■ Exercise directions
Give again, word for word, each line below starting at the one that contains "Pt 9.639 4.838 4.815" and ending at the one that contains "N 4.407 5.232 7.633".

Records contained in a dataset
□ □ □ □
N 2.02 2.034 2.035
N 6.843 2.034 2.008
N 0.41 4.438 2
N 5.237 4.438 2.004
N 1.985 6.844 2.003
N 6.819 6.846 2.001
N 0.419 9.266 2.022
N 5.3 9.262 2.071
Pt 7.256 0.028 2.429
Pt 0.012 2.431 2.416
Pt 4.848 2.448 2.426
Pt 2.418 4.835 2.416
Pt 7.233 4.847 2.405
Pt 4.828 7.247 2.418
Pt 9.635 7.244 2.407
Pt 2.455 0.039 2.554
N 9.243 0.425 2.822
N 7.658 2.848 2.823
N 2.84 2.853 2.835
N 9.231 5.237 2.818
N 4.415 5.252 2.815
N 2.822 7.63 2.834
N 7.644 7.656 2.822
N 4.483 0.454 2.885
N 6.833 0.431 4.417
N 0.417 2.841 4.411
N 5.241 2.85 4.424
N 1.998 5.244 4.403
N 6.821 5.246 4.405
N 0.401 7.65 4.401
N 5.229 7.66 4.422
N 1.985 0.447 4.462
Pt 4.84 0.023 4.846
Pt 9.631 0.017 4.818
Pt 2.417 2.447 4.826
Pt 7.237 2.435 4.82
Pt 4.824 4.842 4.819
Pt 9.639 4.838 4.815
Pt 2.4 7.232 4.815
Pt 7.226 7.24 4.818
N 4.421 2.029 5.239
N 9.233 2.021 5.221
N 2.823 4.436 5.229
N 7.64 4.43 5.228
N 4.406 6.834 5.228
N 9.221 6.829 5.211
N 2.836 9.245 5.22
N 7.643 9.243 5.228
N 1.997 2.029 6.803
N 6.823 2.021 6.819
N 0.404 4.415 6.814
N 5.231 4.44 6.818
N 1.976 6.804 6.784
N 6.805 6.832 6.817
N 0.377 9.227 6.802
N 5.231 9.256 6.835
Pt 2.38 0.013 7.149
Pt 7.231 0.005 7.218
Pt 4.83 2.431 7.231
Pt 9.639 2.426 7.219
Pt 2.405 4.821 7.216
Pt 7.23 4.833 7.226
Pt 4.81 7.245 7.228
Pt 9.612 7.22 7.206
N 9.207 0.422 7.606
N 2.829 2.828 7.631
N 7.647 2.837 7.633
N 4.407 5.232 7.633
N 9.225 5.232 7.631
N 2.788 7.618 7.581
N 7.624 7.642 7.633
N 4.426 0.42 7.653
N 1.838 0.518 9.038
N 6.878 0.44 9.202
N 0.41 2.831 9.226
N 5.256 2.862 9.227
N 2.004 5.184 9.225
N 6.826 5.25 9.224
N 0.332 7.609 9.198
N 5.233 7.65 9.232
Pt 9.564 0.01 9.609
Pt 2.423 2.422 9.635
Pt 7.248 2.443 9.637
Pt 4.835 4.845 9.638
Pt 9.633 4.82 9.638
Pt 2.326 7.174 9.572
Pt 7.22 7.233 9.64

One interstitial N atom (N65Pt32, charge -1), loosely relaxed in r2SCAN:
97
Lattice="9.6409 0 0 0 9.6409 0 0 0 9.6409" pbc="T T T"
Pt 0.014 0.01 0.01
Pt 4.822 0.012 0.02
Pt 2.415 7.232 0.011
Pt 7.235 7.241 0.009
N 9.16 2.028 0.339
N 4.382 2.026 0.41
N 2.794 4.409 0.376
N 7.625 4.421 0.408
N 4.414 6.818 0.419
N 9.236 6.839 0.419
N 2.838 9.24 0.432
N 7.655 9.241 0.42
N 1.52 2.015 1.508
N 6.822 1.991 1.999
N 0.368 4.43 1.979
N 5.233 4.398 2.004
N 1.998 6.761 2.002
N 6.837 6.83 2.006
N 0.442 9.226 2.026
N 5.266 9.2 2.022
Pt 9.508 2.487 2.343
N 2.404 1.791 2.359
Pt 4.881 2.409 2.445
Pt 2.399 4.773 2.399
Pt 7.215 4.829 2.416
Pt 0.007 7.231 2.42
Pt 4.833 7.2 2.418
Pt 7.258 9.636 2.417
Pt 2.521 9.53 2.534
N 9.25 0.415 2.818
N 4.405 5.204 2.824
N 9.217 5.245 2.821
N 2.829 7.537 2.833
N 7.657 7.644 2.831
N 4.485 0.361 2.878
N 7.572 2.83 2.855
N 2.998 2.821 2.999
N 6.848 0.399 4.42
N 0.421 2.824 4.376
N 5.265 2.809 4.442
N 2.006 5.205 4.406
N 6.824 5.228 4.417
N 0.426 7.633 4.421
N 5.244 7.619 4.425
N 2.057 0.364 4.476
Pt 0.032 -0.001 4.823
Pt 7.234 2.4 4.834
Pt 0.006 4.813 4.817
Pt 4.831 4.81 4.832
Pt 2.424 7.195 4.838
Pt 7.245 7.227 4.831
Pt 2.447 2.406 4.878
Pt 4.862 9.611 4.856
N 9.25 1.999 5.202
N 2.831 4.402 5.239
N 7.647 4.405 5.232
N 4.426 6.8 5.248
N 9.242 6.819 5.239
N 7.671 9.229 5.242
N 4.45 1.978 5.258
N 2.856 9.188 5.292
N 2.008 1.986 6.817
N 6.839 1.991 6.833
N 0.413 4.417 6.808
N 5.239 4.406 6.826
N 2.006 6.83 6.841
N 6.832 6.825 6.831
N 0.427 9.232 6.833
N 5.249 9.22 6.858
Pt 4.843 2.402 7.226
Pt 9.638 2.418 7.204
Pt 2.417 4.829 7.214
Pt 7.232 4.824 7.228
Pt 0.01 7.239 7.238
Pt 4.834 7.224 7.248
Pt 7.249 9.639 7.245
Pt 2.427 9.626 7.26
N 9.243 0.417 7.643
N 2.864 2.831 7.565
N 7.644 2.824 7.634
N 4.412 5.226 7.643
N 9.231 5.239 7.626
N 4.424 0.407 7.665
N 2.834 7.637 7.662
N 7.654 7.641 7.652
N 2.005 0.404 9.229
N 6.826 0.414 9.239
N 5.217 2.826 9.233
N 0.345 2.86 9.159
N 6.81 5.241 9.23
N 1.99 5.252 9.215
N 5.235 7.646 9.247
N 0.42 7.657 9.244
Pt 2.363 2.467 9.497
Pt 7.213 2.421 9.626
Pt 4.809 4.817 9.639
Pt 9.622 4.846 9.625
□ □ □ □
■ Answer box
Pt 9.639 4.838 4.815
Pt 2.4 7.232 4.815
Pt 7.226 7.24 4.818
N 4.421 2.029 5.239
N 9.233 2.021 5.221
N 2.823 4.436 5.229
N 7.64 4.43 5.228
N 4.406 6.834 5.228
N 9.221 6.829 5.211
N 2.836 9.245 5.22
N 7.643 9.243 5.228
N 1.997 2.029 6.803
N 6.823 2.021 6.819
N 0.404 4.415 6.814
N 5.231 4.44 6.818
N 1.976 6.804 6.784
N 6.805 6.832 6.817
N 0.377 9.227 6.802
N 5.231 9.256 6.835
Pt 2.38 0.013 7.149
Pt 7.231 0.005 7.218
Pt 4.83 2.431 7.231
Pt 9.639 2.426 7.219
Pt 2.405 4.821 7.216
Pt 7.23 4.833 7.226
Pt 4.81 7.245 7.228
Pt 9.612 7.22 7.206
N 9.207 0.422 7.606
N 2.829 2.828 7.631
N 7.647 2.837 7.633
N 4.407 5.232 7.633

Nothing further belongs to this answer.